> _EXERCISE AIM_
The entries below contain a line with "## WO3 (001)/wurtzite-derived" and a line with "A fitted model's". Retype exactly everything from the first down to the second, both included, and nothing else.

> _INPUT DATA_
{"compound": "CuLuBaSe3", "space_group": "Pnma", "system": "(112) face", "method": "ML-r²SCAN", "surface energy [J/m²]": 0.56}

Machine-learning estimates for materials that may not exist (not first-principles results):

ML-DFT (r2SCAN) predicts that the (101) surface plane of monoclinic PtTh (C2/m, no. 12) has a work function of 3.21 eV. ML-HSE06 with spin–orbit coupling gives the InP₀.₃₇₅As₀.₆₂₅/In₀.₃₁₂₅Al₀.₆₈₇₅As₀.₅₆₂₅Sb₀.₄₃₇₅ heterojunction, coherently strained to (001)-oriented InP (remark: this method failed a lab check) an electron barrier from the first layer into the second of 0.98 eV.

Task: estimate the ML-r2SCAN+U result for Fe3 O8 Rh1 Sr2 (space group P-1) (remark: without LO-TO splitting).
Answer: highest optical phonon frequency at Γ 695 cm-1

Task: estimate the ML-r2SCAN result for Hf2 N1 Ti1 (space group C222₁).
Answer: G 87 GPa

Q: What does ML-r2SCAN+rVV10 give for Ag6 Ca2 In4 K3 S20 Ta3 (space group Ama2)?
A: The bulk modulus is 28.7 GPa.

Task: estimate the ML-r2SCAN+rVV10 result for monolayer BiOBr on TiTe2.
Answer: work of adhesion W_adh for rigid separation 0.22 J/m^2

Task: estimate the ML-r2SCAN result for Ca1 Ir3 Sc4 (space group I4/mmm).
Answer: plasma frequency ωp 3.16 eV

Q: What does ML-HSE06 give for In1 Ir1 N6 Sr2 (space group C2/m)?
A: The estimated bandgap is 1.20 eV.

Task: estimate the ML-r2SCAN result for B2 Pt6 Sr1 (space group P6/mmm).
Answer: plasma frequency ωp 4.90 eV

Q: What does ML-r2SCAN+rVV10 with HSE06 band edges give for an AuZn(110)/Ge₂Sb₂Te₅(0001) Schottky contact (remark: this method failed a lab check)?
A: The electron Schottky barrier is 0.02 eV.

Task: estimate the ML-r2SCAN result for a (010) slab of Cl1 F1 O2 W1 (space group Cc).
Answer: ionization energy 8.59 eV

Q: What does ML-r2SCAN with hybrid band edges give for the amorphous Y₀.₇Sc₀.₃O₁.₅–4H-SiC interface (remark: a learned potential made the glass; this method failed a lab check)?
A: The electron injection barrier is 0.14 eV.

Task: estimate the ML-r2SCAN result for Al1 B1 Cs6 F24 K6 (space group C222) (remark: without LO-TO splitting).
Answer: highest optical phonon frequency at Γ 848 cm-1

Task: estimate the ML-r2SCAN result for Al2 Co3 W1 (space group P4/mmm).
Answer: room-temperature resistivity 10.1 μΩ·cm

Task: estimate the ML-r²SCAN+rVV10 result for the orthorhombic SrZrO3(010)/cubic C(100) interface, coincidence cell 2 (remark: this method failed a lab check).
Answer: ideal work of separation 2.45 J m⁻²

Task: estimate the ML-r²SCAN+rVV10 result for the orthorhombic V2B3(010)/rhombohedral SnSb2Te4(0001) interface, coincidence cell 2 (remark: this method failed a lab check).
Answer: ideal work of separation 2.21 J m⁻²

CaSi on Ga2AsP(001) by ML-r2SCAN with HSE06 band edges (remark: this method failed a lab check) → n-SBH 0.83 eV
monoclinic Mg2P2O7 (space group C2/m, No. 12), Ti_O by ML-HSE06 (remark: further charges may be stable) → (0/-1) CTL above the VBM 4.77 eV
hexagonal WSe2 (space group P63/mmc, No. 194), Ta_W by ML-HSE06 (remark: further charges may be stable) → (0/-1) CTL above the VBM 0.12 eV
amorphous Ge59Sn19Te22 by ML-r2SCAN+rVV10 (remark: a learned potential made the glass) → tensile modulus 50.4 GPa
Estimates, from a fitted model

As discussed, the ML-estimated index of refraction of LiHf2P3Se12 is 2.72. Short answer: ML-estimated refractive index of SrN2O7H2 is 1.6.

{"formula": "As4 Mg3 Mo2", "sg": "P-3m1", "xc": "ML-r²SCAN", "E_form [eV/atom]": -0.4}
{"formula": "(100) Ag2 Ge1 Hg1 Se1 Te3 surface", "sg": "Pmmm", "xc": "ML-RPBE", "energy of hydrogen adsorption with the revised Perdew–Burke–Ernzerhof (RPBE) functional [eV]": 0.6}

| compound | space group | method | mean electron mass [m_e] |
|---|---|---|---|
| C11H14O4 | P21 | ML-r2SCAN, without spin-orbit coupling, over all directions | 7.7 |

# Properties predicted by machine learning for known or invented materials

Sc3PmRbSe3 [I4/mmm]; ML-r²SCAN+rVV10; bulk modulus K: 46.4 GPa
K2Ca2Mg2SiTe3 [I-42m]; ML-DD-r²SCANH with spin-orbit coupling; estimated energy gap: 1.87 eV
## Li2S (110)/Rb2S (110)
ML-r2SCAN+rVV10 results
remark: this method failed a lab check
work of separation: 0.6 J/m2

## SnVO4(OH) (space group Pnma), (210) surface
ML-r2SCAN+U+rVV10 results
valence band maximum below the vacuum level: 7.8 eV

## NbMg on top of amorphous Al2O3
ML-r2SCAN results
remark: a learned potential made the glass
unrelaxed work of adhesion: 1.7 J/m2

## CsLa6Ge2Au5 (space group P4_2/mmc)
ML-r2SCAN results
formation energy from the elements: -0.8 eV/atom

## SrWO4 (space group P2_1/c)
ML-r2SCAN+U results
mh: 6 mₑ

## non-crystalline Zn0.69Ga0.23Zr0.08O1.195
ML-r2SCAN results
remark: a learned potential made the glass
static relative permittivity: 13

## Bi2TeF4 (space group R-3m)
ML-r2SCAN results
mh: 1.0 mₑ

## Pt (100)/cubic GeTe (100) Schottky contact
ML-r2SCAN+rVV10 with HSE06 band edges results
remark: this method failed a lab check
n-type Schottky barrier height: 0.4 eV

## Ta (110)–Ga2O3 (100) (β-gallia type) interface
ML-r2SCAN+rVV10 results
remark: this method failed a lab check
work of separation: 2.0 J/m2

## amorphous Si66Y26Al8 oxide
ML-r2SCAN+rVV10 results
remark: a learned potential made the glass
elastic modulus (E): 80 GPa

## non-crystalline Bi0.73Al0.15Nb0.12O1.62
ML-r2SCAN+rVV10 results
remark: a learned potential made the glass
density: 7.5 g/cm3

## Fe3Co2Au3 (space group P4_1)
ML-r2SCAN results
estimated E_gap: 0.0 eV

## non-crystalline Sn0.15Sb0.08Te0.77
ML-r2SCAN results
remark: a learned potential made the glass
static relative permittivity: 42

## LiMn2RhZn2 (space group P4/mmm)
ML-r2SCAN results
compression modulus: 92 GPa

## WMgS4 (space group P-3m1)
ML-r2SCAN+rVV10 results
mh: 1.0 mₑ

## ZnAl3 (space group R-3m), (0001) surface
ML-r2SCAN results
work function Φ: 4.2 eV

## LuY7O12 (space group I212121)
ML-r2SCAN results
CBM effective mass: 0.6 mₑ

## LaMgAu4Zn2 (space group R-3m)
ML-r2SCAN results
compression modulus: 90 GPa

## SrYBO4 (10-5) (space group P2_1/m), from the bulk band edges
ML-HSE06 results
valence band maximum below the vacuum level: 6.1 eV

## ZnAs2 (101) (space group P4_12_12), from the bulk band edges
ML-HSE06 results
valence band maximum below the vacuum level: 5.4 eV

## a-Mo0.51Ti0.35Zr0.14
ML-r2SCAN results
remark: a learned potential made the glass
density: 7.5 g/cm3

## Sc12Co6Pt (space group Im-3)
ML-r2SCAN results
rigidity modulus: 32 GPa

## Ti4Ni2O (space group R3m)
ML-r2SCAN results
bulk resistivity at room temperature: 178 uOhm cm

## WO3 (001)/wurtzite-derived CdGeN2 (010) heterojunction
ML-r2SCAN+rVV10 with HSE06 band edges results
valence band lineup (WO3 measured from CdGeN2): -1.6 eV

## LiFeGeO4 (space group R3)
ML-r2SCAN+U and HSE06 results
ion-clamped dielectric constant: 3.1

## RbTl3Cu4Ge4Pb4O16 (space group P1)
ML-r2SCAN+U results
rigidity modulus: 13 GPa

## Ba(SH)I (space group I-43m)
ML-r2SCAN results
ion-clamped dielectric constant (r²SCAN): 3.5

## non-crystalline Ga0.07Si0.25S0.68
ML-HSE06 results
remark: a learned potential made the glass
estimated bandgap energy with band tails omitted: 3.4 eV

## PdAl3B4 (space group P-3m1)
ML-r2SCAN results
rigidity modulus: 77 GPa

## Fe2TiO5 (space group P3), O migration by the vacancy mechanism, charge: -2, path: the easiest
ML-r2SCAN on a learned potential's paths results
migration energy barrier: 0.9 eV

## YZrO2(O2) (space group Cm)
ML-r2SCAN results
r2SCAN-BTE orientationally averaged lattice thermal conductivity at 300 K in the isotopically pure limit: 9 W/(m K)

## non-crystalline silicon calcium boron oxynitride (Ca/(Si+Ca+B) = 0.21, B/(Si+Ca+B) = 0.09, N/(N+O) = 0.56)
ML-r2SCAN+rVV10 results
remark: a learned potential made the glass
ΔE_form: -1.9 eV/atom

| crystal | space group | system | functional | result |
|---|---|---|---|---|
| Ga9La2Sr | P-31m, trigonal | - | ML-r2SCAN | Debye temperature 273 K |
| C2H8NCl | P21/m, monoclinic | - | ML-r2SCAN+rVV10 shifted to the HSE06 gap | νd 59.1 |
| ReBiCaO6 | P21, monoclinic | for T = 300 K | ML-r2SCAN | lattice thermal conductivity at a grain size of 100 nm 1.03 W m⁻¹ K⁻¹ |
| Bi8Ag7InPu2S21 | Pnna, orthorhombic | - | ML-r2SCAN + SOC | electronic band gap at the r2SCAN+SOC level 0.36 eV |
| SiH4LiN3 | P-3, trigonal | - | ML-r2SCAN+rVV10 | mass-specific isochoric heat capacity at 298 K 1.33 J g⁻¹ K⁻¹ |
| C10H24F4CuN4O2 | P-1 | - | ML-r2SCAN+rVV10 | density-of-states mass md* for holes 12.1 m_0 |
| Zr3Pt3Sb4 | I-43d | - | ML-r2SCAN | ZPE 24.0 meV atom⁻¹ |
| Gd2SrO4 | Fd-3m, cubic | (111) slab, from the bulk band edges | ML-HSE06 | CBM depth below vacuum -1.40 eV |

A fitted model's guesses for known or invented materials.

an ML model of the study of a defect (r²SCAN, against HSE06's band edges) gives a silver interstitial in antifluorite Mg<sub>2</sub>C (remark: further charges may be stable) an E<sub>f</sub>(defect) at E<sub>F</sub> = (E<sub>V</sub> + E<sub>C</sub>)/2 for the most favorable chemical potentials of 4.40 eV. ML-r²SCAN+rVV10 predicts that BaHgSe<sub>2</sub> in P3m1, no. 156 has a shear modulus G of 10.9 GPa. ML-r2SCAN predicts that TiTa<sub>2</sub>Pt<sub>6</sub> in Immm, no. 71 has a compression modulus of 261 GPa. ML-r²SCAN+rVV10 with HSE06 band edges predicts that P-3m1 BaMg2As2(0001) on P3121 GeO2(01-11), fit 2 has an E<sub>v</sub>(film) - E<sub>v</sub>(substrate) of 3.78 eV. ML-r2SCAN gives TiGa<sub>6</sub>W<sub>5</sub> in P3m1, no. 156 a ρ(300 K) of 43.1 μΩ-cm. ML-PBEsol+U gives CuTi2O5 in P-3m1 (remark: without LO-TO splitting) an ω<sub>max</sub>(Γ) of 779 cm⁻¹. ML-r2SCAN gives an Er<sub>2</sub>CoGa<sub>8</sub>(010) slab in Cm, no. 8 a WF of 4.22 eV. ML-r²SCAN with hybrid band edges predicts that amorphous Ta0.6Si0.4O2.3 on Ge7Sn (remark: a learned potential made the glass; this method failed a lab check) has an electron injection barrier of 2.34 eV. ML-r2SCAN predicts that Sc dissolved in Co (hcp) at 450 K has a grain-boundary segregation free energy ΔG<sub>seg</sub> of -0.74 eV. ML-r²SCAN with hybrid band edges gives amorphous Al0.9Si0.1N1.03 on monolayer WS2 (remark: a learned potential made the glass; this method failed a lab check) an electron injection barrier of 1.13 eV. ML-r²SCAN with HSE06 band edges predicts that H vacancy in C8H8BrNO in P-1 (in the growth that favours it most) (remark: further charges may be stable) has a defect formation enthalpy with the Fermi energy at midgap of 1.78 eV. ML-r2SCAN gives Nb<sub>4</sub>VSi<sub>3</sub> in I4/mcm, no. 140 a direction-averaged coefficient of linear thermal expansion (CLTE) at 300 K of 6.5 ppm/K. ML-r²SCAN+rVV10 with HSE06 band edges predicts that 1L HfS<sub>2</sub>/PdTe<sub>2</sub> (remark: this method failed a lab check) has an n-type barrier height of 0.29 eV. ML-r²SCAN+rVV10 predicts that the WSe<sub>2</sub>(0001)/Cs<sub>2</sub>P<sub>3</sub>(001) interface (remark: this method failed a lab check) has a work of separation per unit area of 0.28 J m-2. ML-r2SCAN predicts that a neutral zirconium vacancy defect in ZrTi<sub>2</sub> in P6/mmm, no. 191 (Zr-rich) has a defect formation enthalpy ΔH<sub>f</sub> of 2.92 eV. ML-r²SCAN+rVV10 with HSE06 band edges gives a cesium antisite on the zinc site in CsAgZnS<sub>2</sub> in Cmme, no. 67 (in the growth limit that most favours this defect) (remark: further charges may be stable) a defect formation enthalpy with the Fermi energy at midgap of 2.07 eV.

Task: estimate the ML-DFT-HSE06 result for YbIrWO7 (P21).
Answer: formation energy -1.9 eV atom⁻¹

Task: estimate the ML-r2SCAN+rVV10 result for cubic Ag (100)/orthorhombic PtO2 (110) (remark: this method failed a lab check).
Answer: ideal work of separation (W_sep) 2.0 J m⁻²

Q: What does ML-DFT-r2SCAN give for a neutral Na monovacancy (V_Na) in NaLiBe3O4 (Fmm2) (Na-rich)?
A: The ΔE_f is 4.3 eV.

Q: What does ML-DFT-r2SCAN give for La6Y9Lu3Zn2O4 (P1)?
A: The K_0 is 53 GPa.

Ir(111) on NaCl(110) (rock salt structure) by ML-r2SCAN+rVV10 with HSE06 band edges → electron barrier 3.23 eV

> _EXERCISE SOLUTION_
## WO3 (001)/wurtzite-derived CdGeN2 (010) heterojunction
ML-r2SCAN+rVV10 with HSE06 band edges results
valence band lineup (WO3 measured from CdGeN2): -1.6 eV

## LiFeGeO4 (space group R3)
ML-r2SCAN+U and HSE06 results
ion-clamped dielectric constant: 3.1

## RbTl3Cu4Ge4Pb4O16 (space group P1)
ML-r2SCAN+U results
rigidity modulus: 13 GPa

## Ba(SH)I (space group I-43m)
ML-r2SCAN results
ion-clamped dielectric constant (r²SCAN): 3.5

## non-crystalline Ga0.07Si0.25S0.68
ML-HSE06 results
remark: a learned potential made the glass
estimated bandgap energy with band tails omitted: 3.4 eV

## PdAl3B4 (space group P-3m1)
ML-r2SCAN results
rigidity modulus: 77 GPa

## Fe2TiO5 (space group P3), O migration by the vacancy mechanism, charge: -2, path: the easiest
ML-r2SCAN on a learned potential's paths results
migration energy barrier: 0.9 eV

## YZrO2(O2) (space group Cm)
ML-r2SCAN results
r2SCAN-BTE orientationally averaged lattice thermal conductivity at 300 K in the isotopically pure limit: 9 W/(m K)

## non-crystalline silicon calcium boron oxynitride (Ca/(Si+Ca+B) = 0.21, B/(Si+Ca+B) = 0.09, N/(N+O) = 0.56)
ML-r2SCAN+rVV10 results
remark: a learned potential made the glass
ΔE_form: -1.9 eV/atom

| crystal | space group | system | functional | result |
|---|---|---|---|---|
| Ga9La2Sr | P-31m, trigonal | - | ML-r2SCAN | Debye temperature 273 K |
| C2H8NCl | P21/m, monoclinic | - | ML-r2SCAN+rVV10 shifted to the HSE06 gap | νd 59.1 |
| ReBiCaO6 | P21, monoclinic | for T = 300 K | ML-r2SCAN | lattice thermal conductivity at a grain size of 100 nm 1.03 W m⁻¹ K⁻¹ |
| Bi8Ag7InPu2S21 | Pnna, orthorhombic | - | ML-r2SCAN + SOC | electronic band gap at the r2SCAN+SOC level 0.36 eV |
| SiH4LiN3 | P-3, trigonal | - | ML-r2SCAN+rVV10 | mass-specific isochoric heat capacity at 298 K 1.33 J g⁻¹ K⁻¹ |
| C10H24F4CuN4O2 | P-1 | - | ML-r2SCAN+rVV10 | density-of-states mass md* for holes 12.1 m_0 |
| Zr3Pt3Sb4 | I-43d | - | ML-r2SCAN | ZPE 24.0 meV atom⁻¹ |
| Gd2SrO4 | Fd-3m, cubic | (111) slab, from the bulk band edges | ML-HSE06 | CBM depth below vacuum -1.40 eV |

A fitted model's guesses for known or invented materials.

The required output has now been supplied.